WORK REQUEST ->
Starting at the line with "Pm-3m LaB6(111) on" and going on through the line with "Pnma ZrGe(110) on", reproduce each line in the records below exactly and nothing more.

____

Crystal  Method  Remark  n-type Schottky barrier [eV]
body-centered cubic W(110) on a Ca2Ga2O5(010) substrate  ML-r2SCAN+rVV10 with HSE06 band edges  this method failed a lab check  0.55
MnPt(101) on a tetragonal PbTiO3(100) substrate  ML-r2SCAN+rVV10 with HSE06 band edges  this method failed a lab check  0.48
Fm-3m Ag(111) on I4/mmm Rb2CaH4(001)  ML-r2SCAN+rVV10 with HSE06 band edges  this method failed a lab check  1.28
monoclinic MoTe2(001) on a CdO(100) substrate  ML-r2SCAN+rVV10 with HSE06 band edges  this method failed a lab check  -0.15
Pnma ZrPtGe(100) on F-43m InSb(110)  ML-r2SCAN+rVV10 with HSE06 band edges  this method failed a lab check  -0.13
FePt(001) on a LiI(100) substrate  ML-r2SCAN+rVV10 with HSE06 band edges  this method failed a lab check  2.55
TbHg(111) on a TlSe(110) substrate  ML-r2SCAN+rVV10 with HSE06 band edges  this method failed a lab check; 4f levels left out  0.04
Pm-3m MgAg(110) on R-3m SrNiF6(11-20)  ML-r2SCAN+rVV10 with HSE06 band edges  this method failed a lab check  0.46
ZrN(100) on a GdTaO4(11-1) substrate  ML-r2SCAN+rVV10 with HSE06 band edges  this method failed a lab check; 4f levels left out  0.74
Pm-3m ThTe(100) on Pnma Sn2S3(001)  ML-r2SCAN+rVV10 with HSE06 band edges  this method failed a lab check  0.47
ScAl3(100) on a ScNiBi(110) substrate  ML-r2SCAN+rVV10 with HSE06 band edges  this method failed a lab check  0.19
Nb4O5(101) on a CdAs2O6(10-12) substrate  ML-r2SCAN+rVV10 with HSE06 band edges  this method failed a lab check  0.22
Ca(111) on a GeSe(001) substrate  ML-r2SCAN+rVV10 with HSE06 band edges  this method failed a lab check  0.60
PdSb2(111) on a hexagonal ZnS(10-10) [4H polytype] substrate  ML-r2SCAN+rVV10 with HSE06 band edges  this method failed a lab check  1.65
Pm-3m LaB6(111) on P-3m1 ZrSe2(0001)  ML-r2SCAN+rVV10 with HSE06 band edges  this method failed a lab check  0.14
WN(0001) on a CaCN2(01-12) substrate  ML-r2SCAN+rVV10 with HSE06 band edges  this method failed a lab check  2.08
Ag(100) on a Pr2O2Se(0001) substrate  ML-r2SCAN+rVV10 with HSE06 band edges  this method failed a lab check; 4f levels left out  1.42
V3B2(100) on a Cu2ZnGeSe4(001) substrate  ML-r2SCAN+rVV10 with HSE06 band edges  this method failed a lab check  0.35
TiSe2(0001) on a Bi2Se3(0001) substrate  ML-r2SCAN+rVV10 with HSE06 band edges  this method failed a lab check  -0.18
rock-salt NbN(100) on a monoclinic HfZrO4(001) [ferroelectric hafnia (100)] substrate, fit 2  ML-r2SCAN+rVV10 with HSE06 band edges  this method failed a lab check  1.30
Pm-3m TiRu(110) on I41/a SrMoO4(001)  ML-r2SCAN+rVV10 with HSE06 band edges  this method failed a lab check  0.64
Fe(110) on a RbLaO2(10-14) substrate, fit 2  ML-r2SCAN+rVV10 with HSE06 band edges  this method failed a lab check  1.73
hexagonal NbN(10-11) on a 4H SiC(10-10) substrate  ML-r2SCAN+rVV10 with HSE06 band edges  this method failed a lab check  1.56
HfIr3(110) on a Sc2O3(100) substrate  ML-r2SCAN+rVV10 with HSE06 band edges  this method failed a lab check  1.73
Hf3Si2(100) on a SrS(100) substrate  ML-r2SCAN+rVV10 with HSE06 band edges  this method failed a lab check  0.36
Ti2AlC(0001) on a Sc2Si2O7(110) substrate  ML-r2SCAN+rVV10 with HSE06 band edges  this method failed a lab check  1.02
P-62m Pt2Ge(10-10) on C2/c ZrMo2O8(001)  ML-r2SCAN+rVV10 with HSE06 band edges  this method failed a lab check  0.59
Pnma ZrGe(110) on F-43m ZnSe(110)  ML-r2SCAN+rVV10 with HSE06 band edges  this method failed a lab check  0.82
La2BiO2(101) on a LiCl(100) substrate  ML-r2SCAN+rVV10 with HSE06 band edges  this method failed a lab check  2.89
Nb3Te(100) on a ferroelectric orthorhombic HfO2(100) substrate  ML-r2SCAN+rVV10 with HSE06 band edges  this method failed a lab check  1.63
Fm-3m Au(111) on P-3m1 AgScSe2(0001)  ML-r2SCAN+rVV10 with HSE06 band edges  this method failed a lab check  1.27
Nd(0001) on a TlAgTe(001) substrate  ML-r2SCAN+rVV10 with HSE06 band edges  this method failed a lab check; 4f levels left out  0.23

____

COMPLETED EXERCISE ->
Pm-3m LaB6(111) on P-3m1 ZrSe2(0001)  ML-r2SCAN+rVV10 with HSE06 band edges  this method failed a lab check  0.14
WN(0001) on a CaCN2(01-12) substrate  ML-r2SCAN+rVV10 with HSE06 band edges  this method failed a lab check  2.08
Ag(100) on a Pr2O2Se(0001) substrate  ML-r2SCAN+rVV10 with HSE06 band edges  this method failed a lab check; 4f levels left out  1.42
V3B2(100) on a Cu2ZnGeSe4(001) substrate  ML-r2SCAN+rVV10 with HSE06 band edges  this method failed a lab check  0.35
TiSe2(0001) on a Bi2Se3(0001) substrate  ML-r2SCAN+rVV10 with HSE06 band edges  this method failed a lab check  -0.18
rock-salt NbN(100) on a monoclinic HfZrO4(001) [ferroelectric hafnia (100)] substrate, fit 2  ML-r2SCAN+rVV10 with HSE06 band edges  this method failed a lab check  1.30
Pm-3m TiRu(110) on I41/a SrMoO4(001)  ML-r2SCAN+rVV10 with HSE06 band edges  this method failed a lab check  0.64
Fe(110) on a RbLaO2(10-14) substrate, fit 2  ML-r2SCAN+rVV10 with HSE06 band edges  this method failed a lab check  1.73
hexagonal NbN(10-11) on a 4H SiC(10-10) substrate  ML-r2SCAN+rVV10 with HSE06 band edges  this method failed a lab check  1.56
HfIr3(110) on a Sc2O3(100) substrate  ML-r2SCAN+rVV10 with HSE06 band edges  this method failed a lab check  1.73
Hf3Si2(100) on a SrS(100) substrate  ML-r2SCAN+rVV10 with HSE06 band edges  this method failed a lab check  0.36
Ti2AlC(0001) on a Sc2Si2O7(110) substrate  ML-r2SCAN+rVV10 with HSE06 band edges  this method failed a lab check  1.02
P-62m Pt2Ge(10-10) on C2/c ZrMo2O8(001)  ML-r2SCAN+rVV10 with HSE06 band edges  this method failed a lab check  0.59
Pnma ZrGe(110) on F-43m ZnSe(110)  ML-r2SCAN+rVV10 with HSE06 band edges  this method failed a lab check  0.82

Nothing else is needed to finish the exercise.